**ASSIGNMENT**: Would you output the entries below only from the line containing "According to ML-r2SCAN+rVV10 with HSE06 band edges, KI(110)" through the line containing "At the ML-r2SCAN+rVV10 with HSE06 band edges level, MgSe2(100)", exactly as they stand and with both ends included?
%%
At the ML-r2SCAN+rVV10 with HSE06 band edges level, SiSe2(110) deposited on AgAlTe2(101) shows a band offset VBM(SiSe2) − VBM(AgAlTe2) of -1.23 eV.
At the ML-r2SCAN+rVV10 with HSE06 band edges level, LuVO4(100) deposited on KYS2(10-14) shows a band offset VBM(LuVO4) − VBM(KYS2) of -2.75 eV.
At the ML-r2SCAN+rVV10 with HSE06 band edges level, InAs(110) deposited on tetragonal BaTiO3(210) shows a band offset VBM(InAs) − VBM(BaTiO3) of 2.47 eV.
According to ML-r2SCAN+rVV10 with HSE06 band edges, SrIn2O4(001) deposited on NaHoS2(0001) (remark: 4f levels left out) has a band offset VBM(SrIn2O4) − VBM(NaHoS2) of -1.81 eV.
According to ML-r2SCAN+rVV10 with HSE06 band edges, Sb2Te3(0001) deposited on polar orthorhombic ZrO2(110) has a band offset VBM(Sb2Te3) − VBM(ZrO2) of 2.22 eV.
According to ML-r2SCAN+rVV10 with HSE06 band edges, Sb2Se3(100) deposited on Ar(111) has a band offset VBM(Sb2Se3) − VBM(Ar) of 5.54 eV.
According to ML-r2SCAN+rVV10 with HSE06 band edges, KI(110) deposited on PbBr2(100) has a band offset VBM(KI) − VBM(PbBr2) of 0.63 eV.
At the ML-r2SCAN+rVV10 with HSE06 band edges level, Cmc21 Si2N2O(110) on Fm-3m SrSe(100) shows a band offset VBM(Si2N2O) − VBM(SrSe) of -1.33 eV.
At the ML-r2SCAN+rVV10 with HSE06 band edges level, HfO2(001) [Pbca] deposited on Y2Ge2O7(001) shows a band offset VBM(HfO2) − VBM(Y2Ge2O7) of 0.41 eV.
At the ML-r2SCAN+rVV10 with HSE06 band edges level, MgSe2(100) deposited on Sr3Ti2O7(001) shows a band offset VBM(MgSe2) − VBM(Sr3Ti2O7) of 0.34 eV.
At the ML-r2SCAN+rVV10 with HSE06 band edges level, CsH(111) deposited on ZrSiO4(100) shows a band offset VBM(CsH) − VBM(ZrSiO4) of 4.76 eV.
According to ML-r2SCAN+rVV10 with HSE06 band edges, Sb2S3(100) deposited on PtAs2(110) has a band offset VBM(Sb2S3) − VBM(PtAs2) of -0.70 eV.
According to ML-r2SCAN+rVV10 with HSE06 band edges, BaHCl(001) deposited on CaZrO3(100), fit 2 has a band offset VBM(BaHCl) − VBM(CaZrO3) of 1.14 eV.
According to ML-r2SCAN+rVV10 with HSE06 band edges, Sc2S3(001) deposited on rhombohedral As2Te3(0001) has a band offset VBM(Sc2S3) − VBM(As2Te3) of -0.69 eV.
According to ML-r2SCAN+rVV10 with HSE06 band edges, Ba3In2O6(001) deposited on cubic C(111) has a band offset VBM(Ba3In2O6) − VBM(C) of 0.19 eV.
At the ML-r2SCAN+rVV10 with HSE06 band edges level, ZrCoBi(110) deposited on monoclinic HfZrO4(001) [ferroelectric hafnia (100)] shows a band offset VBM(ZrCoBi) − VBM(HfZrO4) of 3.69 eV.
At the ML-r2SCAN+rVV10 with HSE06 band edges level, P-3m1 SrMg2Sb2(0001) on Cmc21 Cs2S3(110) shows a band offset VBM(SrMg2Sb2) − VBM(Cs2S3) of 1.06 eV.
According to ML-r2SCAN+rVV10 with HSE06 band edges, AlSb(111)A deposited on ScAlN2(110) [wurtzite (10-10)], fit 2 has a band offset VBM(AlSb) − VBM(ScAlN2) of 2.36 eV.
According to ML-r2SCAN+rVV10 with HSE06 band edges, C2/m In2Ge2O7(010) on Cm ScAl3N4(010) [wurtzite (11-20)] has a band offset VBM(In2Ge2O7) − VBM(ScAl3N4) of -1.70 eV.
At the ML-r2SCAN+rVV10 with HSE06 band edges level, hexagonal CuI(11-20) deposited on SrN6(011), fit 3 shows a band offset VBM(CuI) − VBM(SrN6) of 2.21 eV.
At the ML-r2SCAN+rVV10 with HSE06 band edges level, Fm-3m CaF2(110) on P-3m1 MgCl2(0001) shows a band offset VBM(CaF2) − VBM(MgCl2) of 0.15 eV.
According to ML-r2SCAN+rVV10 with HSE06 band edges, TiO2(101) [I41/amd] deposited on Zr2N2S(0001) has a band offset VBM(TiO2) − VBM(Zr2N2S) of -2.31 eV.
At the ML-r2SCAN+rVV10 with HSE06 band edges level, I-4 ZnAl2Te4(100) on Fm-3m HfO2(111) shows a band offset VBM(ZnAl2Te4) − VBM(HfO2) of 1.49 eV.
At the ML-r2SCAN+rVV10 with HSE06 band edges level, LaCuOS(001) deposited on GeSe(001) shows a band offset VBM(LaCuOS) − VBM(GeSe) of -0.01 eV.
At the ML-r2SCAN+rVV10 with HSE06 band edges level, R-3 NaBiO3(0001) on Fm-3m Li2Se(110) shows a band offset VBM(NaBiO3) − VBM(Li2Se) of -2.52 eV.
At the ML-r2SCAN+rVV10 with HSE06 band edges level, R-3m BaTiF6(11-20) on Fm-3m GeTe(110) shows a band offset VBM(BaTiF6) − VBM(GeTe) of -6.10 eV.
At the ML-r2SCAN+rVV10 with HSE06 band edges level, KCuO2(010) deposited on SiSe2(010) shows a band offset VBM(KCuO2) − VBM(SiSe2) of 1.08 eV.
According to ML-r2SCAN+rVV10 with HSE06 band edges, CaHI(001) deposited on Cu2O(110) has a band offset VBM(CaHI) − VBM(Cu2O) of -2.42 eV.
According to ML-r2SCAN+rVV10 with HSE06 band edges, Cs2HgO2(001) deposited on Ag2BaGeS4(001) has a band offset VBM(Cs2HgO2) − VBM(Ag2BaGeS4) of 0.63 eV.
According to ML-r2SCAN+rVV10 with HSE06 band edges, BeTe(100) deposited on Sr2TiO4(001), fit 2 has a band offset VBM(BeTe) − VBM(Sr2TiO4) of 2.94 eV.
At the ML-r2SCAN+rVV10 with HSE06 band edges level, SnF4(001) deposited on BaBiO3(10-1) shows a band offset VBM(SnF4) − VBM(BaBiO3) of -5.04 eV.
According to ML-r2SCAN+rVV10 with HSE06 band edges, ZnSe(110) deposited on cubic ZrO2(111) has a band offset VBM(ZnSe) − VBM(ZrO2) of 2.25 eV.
%%
**TASK ANSWER**:
According to ML-r2SCAN+rVV10 with HSE06 band edges, KI(110) deposited on PbBr2(100) has a band offset VBM(KI) − VBM(PbBr2) of 0.63 eV.
At the ML-r2SCAN+rVV10 with HSE06 band edges level, Cmc21 Si2N2O(110) on Fm-3m SrSe(100) shows a band offset VBM(Si2N2O) − VBM(SrSe) of -1.33 eV.
At the ML-r2SCAN+rVV10 with HSE06 band edges level, HfO2(001) [Pbca] deposited on Y2Ge2O7(001) shows a band offset VBM(HfO2) − VBM(Y2Ge2O7) of 0.41 eV.
At the ML-r2SCAN+rVV10 with HSE06 band edges level, MgSe2(100) deposited on Sr3Ti2O7(001) shows a band offset VBM(MgSe2) − VBM(Sr3Ti2O7) of 0.34 eV.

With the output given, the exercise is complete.